» Task goal
Copy the data exactly from the line that contains "N 8.549 11.554 24.879" through the line that contains "Si 5.436 0.963 26.057", keeping both end lines and leaving out everything else.

# # # #

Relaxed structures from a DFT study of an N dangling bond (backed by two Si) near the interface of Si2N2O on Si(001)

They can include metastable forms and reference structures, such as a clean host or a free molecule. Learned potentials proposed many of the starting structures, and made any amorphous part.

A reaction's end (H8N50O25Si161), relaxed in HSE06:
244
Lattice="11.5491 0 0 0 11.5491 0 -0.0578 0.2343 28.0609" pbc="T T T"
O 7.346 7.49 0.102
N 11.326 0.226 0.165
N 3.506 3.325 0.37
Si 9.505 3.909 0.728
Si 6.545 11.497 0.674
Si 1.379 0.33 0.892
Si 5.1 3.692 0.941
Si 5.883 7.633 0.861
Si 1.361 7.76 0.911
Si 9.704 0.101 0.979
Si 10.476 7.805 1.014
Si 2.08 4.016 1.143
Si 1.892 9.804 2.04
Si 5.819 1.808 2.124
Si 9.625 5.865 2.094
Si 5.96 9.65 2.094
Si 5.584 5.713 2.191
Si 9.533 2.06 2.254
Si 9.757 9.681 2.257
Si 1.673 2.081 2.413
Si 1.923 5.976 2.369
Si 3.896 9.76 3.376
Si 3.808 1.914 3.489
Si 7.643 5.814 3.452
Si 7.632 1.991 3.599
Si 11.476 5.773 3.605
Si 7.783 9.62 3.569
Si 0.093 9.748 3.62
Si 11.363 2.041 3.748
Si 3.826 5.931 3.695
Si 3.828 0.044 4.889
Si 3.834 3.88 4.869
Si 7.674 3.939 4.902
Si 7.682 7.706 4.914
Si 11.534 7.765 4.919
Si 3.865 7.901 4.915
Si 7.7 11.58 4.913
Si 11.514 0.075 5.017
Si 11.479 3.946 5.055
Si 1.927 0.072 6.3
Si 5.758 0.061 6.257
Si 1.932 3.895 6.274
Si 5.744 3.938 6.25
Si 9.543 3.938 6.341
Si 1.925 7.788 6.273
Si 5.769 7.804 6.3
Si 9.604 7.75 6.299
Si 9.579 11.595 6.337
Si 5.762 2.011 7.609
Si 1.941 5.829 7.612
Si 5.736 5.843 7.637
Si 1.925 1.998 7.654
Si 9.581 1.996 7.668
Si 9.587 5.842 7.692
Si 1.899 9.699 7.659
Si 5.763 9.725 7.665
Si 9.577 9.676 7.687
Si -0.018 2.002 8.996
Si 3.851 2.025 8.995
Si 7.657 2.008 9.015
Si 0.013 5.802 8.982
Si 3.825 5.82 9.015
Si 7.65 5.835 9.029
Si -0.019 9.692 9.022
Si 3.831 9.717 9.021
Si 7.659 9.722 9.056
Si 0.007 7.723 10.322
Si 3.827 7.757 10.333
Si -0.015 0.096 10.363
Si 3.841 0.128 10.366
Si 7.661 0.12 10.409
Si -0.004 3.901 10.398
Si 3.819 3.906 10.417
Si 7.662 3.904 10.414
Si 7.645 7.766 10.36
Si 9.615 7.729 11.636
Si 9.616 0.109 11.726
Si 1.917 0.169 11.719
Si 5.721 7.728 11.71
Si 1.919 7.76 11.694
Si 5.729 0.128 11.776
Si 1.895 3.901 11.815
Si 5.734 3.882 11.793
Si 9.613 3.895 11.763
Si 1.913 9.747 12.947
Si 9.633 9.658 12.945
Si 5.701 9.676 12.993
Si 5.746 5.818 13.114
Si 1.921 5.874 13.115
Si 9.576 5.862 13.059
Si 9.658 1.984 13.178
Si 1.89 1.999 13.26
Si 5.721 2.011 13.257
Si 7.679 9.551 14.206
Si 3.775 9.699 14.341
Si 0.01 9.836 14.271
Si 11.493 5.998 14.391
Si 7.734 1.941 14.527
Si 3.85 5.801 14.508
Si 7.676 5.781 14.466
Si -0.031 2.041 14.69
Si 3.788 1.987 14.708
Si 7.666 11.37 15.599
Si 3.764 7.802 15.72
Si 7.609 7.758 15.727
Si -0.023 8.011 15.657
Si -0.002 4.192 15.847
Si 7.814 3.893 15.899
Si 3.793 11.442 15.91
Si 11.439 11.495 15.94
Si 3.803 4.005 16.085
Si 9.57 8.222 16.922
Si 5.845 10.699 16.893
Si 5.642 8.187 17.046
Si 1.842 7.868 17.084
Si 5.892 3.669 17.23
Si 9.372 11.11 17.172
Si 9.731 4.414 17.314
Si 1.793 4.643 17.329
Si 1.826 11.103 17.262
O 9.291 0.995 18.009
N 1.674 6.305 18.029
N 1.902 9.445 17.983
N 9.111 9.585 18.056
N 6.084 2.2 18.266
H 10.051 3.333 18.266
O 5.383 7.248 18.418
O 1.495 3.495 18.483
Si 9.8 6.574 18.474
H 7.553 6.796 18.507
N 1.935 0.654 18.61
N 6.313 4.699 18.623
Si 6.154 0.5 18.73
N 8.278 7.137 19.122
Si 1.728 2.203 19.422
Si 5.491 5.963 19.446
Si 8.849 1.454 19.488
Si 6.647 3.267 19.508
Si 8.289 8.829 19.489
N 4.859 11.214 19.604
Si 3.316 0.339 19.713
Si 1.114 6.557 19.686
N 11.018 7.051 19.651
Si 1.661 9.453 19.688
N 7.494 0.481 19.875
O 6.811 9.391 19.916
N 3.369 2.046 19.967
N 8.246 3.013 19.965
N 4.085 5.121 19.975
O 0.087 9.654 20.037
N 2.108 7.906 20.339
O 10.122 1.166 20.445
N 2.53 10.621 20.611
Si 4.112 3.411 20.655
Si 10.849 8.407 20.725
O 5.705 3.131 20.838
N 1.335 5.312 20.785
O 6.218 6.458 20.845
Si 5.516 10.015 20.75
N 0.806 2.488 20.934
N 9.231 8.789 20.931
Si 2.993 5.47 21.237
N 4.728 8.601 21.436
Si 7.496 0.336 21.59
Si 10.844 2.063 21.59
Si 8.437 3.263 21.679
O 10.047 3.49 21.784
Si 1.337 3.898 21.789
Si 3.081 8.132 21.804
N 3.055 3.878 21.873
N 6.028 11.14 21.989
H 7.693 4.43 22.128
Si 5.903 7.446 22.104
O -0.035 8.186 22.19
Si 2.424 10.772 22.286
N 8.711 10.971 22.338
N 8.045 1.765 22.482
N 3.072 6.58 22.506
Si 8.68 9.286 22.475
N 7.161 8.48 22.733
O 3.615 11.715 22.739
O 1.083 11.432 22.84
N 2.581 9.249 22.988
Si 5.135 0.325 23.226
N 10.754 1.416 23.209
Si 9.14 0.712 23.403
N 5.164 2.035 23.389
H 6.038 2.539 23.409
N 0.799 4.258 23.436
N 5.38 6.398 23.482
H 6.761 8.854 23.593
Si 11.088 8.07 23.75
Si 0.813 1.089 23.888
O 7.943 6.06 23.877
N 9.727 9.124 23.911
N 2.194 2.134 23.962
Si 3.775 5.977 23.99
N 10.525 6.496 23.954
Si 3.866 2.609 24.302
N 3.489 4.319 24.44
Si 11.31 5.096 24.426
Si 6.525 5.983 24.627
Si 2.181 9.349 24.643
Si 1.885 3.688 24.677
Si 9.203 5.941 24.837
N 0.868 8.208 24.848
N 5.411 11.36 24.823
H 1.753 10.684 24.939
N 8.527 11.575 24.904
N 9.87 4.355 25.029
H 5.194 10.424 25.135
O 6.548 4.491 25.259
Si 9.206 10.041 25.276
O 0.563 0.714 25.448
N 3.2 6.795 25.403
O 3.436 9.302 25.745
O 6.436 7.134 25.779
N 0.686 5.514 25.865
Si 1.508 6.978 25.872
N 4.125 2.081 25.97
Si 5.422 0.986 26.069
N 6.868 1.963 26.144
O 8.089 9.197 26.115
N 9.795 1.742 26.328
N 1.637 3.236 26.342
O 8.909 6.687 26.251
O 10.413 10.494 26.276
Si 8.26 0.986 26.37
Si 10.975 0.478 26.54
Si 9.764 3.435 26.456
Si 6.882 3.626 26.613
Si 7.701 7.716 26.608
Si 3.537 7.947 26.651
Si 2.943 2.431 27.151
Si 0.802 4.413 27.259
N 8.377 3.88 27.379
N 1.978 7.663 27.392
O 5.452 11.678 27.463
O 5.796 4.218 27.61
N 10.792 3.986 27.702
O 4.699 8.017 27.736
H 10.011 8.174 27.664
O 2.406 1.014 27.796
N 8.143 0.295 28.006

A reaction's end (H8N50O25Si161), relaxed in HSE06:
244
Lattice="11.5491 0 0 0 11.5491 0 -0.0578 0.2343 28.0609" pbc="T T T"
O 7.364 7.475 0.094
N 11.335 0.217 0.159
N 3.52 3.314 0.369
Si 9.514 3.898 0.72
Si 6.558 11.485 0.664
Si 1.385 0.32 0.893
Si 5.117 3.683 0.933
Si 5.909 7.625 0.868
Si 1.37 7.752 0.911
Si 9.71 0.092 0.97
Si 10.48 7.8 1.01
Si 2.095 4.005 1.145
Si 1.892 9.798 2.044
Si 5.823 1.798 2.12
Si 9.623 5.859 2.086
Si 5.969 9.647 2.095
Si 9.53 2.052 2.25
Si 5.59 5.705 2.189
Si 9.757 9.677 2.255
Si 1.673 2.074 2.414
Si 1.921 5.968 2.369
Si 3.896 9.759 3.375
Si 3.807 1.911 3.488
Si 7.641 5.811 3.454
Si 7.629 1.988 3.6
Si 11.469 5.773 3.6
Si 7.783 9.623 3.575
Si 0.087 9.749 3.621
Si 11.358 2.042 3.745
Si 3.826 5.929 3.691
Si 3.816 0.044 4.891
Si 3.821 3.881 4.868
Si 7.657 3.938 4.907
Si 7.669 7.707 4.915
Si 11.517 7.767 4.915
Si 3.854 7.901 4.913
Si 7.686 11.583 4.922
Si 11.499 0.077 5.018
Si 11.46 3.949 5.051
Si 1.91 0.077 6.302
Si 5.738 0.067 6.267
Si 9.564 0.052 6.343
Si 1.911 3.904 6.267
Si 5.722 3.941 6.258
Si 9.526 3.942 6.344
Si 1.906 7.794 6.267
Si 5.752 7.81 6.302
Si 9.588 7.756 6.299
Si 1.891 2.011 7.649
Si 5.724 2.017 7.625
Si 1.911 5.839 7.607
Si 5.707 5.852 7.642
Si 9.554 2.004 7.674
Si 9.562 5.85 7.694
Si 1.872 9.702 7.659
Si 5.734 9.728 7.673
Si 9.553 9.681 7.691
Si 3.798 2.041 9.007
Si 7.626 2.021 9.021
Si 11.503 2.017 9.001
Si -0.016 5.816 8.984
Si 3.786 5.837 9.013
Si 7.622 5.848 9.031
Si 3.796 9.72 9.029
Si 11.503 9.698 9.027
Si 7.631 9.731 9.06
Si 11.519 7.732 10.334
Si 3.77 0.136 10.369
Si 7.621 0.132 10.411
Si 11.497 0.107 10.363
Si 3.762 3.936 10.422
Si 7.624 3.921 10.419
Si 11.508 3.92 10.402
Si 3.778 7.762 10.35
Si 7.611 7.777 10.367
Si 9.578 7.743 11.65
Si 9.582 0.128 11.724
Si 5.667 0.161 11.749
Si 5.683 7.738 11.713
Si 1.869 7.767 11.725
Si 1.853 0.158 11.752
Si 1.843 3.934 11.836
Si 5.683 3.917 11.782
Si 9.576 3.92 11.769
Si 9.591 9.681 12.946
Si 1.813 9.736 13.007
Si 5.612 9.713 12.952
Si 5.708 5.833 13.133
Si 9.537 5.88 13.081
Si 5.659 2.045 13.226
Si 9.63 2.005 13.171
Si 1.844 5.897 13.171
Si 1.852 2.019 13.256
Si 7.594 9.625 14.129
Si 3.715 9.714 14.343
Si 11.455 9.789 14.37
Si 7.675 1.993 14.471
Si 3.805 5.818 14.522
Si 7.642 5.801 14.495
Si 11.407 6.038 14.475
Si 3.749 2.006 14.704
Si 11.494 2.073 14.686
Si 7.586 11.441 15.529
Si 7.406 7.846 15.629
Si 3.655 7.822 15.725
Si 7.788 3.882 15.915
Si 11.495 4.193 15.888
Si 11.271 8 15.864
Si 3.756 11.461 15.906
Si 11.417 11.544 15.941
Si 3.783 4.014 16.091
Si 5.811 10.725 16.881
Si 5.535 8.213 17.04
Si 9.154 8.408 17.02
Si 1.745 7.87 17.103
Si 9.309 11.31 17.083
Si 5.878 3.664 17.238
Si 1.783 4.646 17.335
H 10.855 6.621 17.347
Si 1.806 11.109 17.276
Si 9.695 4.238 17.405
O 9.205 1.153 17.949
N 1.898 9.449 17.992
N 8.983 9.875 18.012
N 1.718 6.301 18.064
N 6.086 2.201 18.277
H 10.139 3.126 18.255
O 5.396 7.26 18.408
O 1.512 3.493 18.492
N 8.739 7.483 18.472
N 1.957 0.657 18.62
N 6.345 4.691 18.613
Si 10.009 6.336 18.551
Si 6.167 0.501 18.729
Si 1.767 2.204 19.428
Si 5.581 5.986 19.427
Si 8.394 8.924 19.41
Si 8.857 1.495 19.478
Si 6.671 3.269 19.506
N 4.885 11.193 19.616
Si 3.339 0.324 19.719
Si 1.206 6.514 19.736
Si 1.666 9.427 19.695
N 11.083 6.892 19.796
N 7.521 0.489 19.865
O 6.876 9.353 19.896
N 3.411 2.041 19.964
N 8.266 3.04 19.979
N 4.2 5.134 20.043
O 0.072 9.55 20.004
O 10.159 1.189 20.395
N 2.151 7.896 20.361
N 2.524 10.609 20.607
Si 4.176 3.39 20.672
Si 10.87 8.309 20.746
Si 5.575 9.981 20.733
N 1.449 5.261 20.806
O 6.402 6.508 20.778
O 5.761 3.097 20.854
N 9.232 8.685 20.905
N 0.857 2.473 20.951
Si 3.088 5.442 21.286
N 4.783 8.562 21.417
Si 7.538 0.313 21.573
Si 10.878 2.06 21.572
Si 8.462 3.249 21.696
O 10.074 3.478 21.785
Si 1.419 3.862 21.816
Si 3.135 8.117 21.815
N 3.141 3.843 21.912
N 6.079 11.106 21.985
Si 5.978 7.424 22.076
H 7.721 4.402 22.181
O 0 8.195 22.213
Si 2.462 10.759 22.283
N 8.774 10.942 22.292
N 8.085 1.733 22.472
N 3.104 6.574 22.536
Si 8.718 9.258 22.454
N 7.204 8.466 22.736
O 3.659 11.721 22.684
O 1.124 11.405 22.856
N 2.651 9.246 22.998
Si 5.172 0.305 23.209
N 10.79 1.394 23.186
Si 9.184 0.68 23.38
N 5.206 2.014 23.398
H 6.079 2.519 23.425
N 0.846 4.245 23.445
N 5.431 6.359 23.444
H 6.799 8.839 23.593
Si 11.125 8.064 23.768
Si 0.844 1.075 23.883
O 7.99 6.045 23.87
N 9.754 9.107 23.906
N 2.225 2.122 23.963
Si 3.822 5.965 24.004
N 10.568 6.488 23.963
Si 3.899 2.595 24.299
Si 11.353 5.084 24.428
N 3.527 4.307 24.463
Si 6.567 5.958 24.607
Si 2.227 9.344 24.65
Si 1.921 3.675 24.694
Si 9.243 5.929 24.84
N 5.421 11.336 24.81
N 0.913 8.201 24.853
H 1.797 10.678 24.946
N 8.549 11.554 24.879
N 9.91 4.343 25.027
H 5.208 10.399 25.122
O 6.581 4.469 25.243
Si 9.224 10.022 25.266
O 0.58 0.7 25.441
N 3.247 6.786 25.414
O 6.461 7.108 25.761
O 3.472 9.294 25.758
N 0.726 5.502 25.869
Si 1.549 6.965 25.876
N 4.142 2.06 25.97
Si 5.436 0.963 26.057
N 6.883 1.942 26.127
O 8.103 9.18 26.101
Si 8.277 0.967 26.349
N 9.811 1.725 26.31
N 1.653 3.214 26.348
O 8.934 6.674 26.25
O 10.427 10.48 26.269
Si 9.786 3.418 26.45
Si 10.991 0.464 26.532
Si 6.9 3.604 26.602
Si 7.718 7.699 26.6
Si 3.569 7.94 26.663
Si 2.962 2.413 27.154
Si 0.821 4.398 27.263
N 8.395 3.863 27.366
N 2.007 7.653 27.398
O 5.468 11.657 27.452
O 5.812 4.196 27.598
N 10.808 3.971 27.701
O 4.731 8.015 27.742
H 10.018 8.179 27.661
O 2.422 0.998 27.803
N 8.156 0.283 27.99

# # # #

» Solution to this task
N 8.549 11.554 24.879
N 9.91 4.343 25.027
H 5.208 10.399 25.122
O 6.581 4.469 25.243
Si 9.224 10.022 25.266
O 0.58 0.7 25.441
N 3.247 6.786 25.414
O 6.461 7.108 25.761
O 3.472 9.294 25.758
N 0.726 5.502 25.869
Si 1.549 6.965 25.876
N 4.142 2.06 25.97
Si 5.436 0.963 26.057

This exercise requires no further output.